**Exercise:** A word-for-word repetition of all the entries is needed.

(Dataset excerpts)
{"formula": "HgZnSe2", "sg": "No. 122", "xc": "HSE06 hybrid DFT", "ρ_calc [g/cm³]": 6.750, "average nearest-neighbor distance ⟨d_NN⟩ [Å]": 2.524, "lattice parameter a [Å]": 5.950, "c-axis length [Å]": 11.79, "average nearest-neighbor distance around Se (CN = 4) [Å]": 2.572}
{"formula": "Al5P2Sb3", "sg": "No. 5", "xc": "r2SCAN meta-GGA", "direction-averaged optical dielectric constant": 9.361, "directionally averaged long-wavelength refractive index": 3.060}
{"formula": "Hf2Zr2As", "sg": "P-3m1", "xc": "SevenNet-l3i5 (machine-learned potential)", "c44 [GPa]": 48.34, "Poisson's ratio (Voigt–Reuss–Hill average)": 0.372, "longitudinal wave velocity of the polycrystalline aggregate [km s⁻¹]": 4.062, "v_t (polycrystal) [km s⁻¹]": 1.833, "θ_D from the mean sound velocity [K]": 216.7}
{"formula": "Ga2BN2P", "sg": "No. 44", "xc": "DFT (PBEsol)", "ΔH_f [eV atom⁻¹]": -0.5}
{"formula": "Ba2RuH6", "sg": "No. 225", "xc": "DFT (PBEsol)", "remark": "without LO-TO splitting", "maximum zone-center phonon frequency (no LO-TO splitting) [cm^-1]": 1733}
{"formula": "V4AuSiC2", "sg": "No. 187", "xc": "PET-MAD-S 1.6 (machine-learned potential)", "c44 [GPa]": 111.5, "Poisson's ratio (Voigt–Reuss–Hill average)": 0.280, "longitudinal wave velocity of the polycrystalline aggregate [km s⁻¹]": 6.369, "v_t (polycrystal) [km s⁻¹]": 3.522, "θ_D from the mean sound velocity [K]": 514.0}
{"formula": "lithium tetraselenophosphate", "sg": "No. 215", "xc": "HSE06 hybrid DFT", "calculated E_g (direct) [eV]": 3.260}
{"formula": "AsSeCl", "sg": "P21/m", "xc": "SevenNet-0+D3(BJ) (machine-learned potential)", "remark": "doubtful: it relaxed to a cell whose proportions differ from the given one's by over 8%", "ΔH_f [eV atom⁻¹]": -0.5}
{"formula": "ZnCd3Te4", "sg": "No. 160", "xc": "HSE06 hybrid DFT", "calculated electronic band gap [eV]": 1.6}
{"formula": "rhodium aluminide", "sg": "No. 123", "xc": "DFT (PBEsol)", "bulk modulus B [GPa]": 213}
{"formula": "Nb2BC", "sg": "No. 38", "case": "in the V2BC lattice", "xc": "HSE06 hybrid DFT", "lowest q = 0 optical phonon frequency ν_opt (minus sign if imaginary) [cm^-1]": 299.9}
{"formula": "1T-NbTe2", "sg": "P-3m1", "case": "+0.75% uniaxial strain along [11-20]", "xc": "rVV10", "DOS within ~0.2 eV of E_F [states/eV per atom]": 0.724, "mean Fermi speed [10⁵ m/s]": 4.046, "E_strain [meV per atom]": 0.385, "σ_uniaxial (tensile > 0) [GPa]": 0.589}
{"formula": "Sr2CdAs2", "sg": "No. 36", "xc": "DFT (PBEsol)", "calculated electronic band gap [eV]": 0.6}
{"formula": "yttrium monochloride", "sg": "No. 12", "xc": "HSE06+D3(BJ)", "calculated electronic band gap [eV]": 0.0}
{"formula": "K5NaO2Po", "sg": "No. 123", "xc": "DFT (PBEsol)", "ΔH_f [eV atom⁻¹]": -1.0}
{"formula": "TaTi3Mo4", "sg": "No. 47", "xc": "DFT (PBEsol)", "lowest q = 0 optical phonon frequency ν_opt (minus sign if imaginary) [cm^-1]": 77.55}
{"formula": "Nb6Cr", "sg": "No. 12", "case": "-1% [100] uniaxial strain", "xc": "optB86b-vdW", "DOS within ~0.2 eV of E_F [states/eV per atom]": 1.257}
{"formula": "InGaS3", "sg": "No. 36", "xc": "MACE-MPA-0+D3(BJ) (machine-learned potential)", "volume [Å³/atom]": 22}
{"formula": "Cd5ZnTe6", "sg": "No. 156", "xc": "GW (G₀W₀@r²SCAN)", "calculated electronic band gap [eV]": 1.7}
{"formula": "cadmium diarsenide", "sg": "No. 98", "case": "-0.8% [001] uniaxial strain", "xc": "r2SCAN meta-GGA", "E_strain [meV per atom]": 0.340, "σ_uniaxial (tensile > 0) [GPa]": -0.536}
{"formula": "Cd2AlBiO6", "sg": "No. 146", "xc": "PBE0+SOC", "volume [Å³/atom]": 12}
{"formula": "AgGaSnSe4", "sg": "No. 82", "xc": "r2SCAN meta-GGA", "ρ_calc [g/cm³]": 5.281, "average nearest-neighbor distance ⟨d_NN⟩ [Å]": 2.477, "lattice parameter a [Å]": 5.960, "c-axis length [Å]": 10.84, "mean distance d_avg of the 4 nearest atoms from the Sn site [Å]": 2.559, "lab value": "AgGaSnSe4 (tetragonal): density = 5.419 g/cm³ (calculated from X-ray cell)"}
{"formula": "Zr3Sc3Ru2Au4", "sg": "No. 139", "xc": "TM", "volume [Å³/atom]": 18}
{"formula": "Mg3GeC2N6", "sg": "No. 12", "xc": "DFT (PBEsol)", "remark": "doubtful: it relaxed to a cell whose proportions differ from the given one's by over 8%", "ΔH_f [eV atom⁻¹]": -0.4}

**Answer to the problem:**
{"formula": "HgZnSe2", "sg": "No. 122", "xc": "HSE06 hybrid DFT", "ρ_calc [g/cm³]": 6.750, "average nearest-neighbor distance ⟨d_NN⟩ [Å]": 2.524, "lattice parameter a [Å]": 5.950, "c-axis length [Å]": 11.79, "average nearest-neighbor distance around Se (CN = 4) [Å]": 2.572}
{"formula": "Al5P2Sb3", "sg": "No. 5", "xc": "r2SCAN meta-GGA", "direction-averaged optical dielectric constant": 9.361, "directionally averaged long-wavelength refractive index": 3.060}
{"formula": "Hf2Zr2As", "sg": "P-3m1", "xc": "SevenNet-l3i5 (machine-learned potential)", "c44 [GPa]": 48.34, "Poisson's ratio (Voigt–Reuss–Hill average)": 0.372, "longitudinal wave velocity of the polycrystalline aggregate [km s⁻¹]": 4.062, "v_t (polycrystal) [km s⁻¹]": 1.833, "θ_D from the mean sound velocity [K]": 216.7}
{"formula": "Ga2BN2P", "sg": "No. 44", "xc": "DFT (PBEsol)", "ΔH_f [eV atom⁻¹]": -0.5}
{"formula": "Ba2RuH6", "sg": "No. 225", "xc": "DFT (PBEsol)", "remark": "without LO-TO splitting", "maximum zone-center phonon frequency (no LO-TO splitting) [cm^-1]": 1733}
{"formula": "V4AuSiC2", "sg": "No. 187", "xc": "PET-MAD-S 1.6 (machine-learned potential)", "c44 [GPa]": 111.5, "Poisson's ratio (Voigt–Reuss–Hill average)": 0.280, "longitudinal wave velocity of the polycrystalline aggregate [km s⁻¹]": 6.369, "v_t (polycrystal) [km s⁻¹]": 3.522, "θ_D from the mean sound velocity [K]": 514.0}
{"formula": "lithium tetraselenophosphate", "sg": "No. 215", "xc": "HSE06 hybrid DFT", "calculated E_g (direct) [eV]": 3.260}
{"formula": "AsSeCl", "sg": "P21/m", "xc": "SevenNet-0+D3(BJ) (machine-learned potential)", "remark": "doubtful: it relaxed to a cell whose proportions differ from the given one's by over 8%", "ΔH_f [eV atom⁻¹]": -0.5}
{"formula": "ZnCd3Te4", "sg": "No. 160", "xc": "HSE06 hybrid DFT", "calculated electronic band gap [eV]": 1.6}
{"formula": "rhodium aluminide", "sg": "No. 123", "xc": "DFT (PBEsol)", "bulk modulus B [GPa]": 213}
{"formula": "Nb2BC", "sg": "No. 38", "case": "in the V2BC lattice", "xc": "HSE06 hybrid DFT", "lowest q = 0 optical phonon frequency ν_opt (minus sign if imaginary) [cm^-1]": 299.9}
{"formula": "1T-NbTe2", "sg": "P-3m1", "case": "+0.75% uniaxial strain along [11-20]", "xc": "rVV10", "DOS within ~0.2 eV of E_F [states/eV per atom]": 0.724, "mean Fermi speed [10⁵ m/s]": 4.046, "E_strain [meV per atom]": 0.385, "σ_uniaxial (tensile > 0) [GPa]": 0.589}
{"formula": "Sr2CdAs2", "sg": "No. 36", "xc": "DFT (PBEsol)", "calculated electronic band gap [eV]": 0.6}
{"formula": "yttrium monochloride", "sg": "No. 12", "xc": "HSE06+D3(BJ)", "calculated electronic band gap [eV]": 0.0}
{"formula": "K5NaO2Po", "sg": "No. 123", "xc": "DFT (PBEsol)", "ΔH_f [eV atom⁻¹]": -1.0}
{"formula": "TaTi3Mo4", "sg": "No. 47", "xc": "DFT (PBEsol)", "lowest q = 0 optical phonon frequency ν_opt (minus sign if imaginary) [cm^-1]": 77.55}
{"formula": "Nb6Cr", "sg": "No. 12", "case": "-1% [100] uniaxial strain", "xc": "optB86b-vdW", "DOS within ~0.2 eV of E_F [states/eV per atom]": 1.257}
{"formula": "InGaS3", "sg": "No. 36", "xc": "MACE-MPA-0+D3(BJ) (machine-learned potential)", "volume [Å³/atom]": 22}
{"formula": "Cd5ZnTe6", "sg": "No. 156", "xc": "GW (G₀W₀@r²SCAN)", "calculated electronic band gap [eV]": 1.7}
{"formula": "cadmium diarsenide", "sg": "No. 98", "case": "-0.8% [001] uniaxial strain", "xc": "r2SCAN meta-GGA", "E_strain [meV per atom]": 0.340, "σ_uniaxial (tensile > 0) [GPa]": -0.536}
{"formula": "Cd2AlBiO6", "sg": "No. 146", "xc": "PBE0+SOC", "volume [Å³/atom]": 12}
{"formula": "AgGaSnSe4", "sg": "No. 82", "xc": "r2SCAN meta-GGA", "ρ_calc [g/cm³]": 5.281, "average nearest-neighbor distance ⟨d_NN⟩ [Å]": 2.477, "lattice parameter a [Å]": 5.960, "c-axis length [Å]": 10.84, "mean distance d_avg of the 4 nearest atoms from the Sn site [Å]": 2.559, "lab value": "AgGaSnSe4 (tetragonal): density = 5.419 g/cm³ (calculated from X-ray cell)"}
{"formula": "Zr3Sc3Ru2Au4", "sg": "No. 139", "xc": "TM", "volume [Å³/atom]": 18}
{"formula": "Mg3GeC2N6", "sg": "No. 12", "xc": "DFT (PBEsol)", "remark": "doubtful: it relaxed to a cell whose proportions differ from the given one's by over 8%", "ΔH_f [eV atom⁻¹]": -0.4}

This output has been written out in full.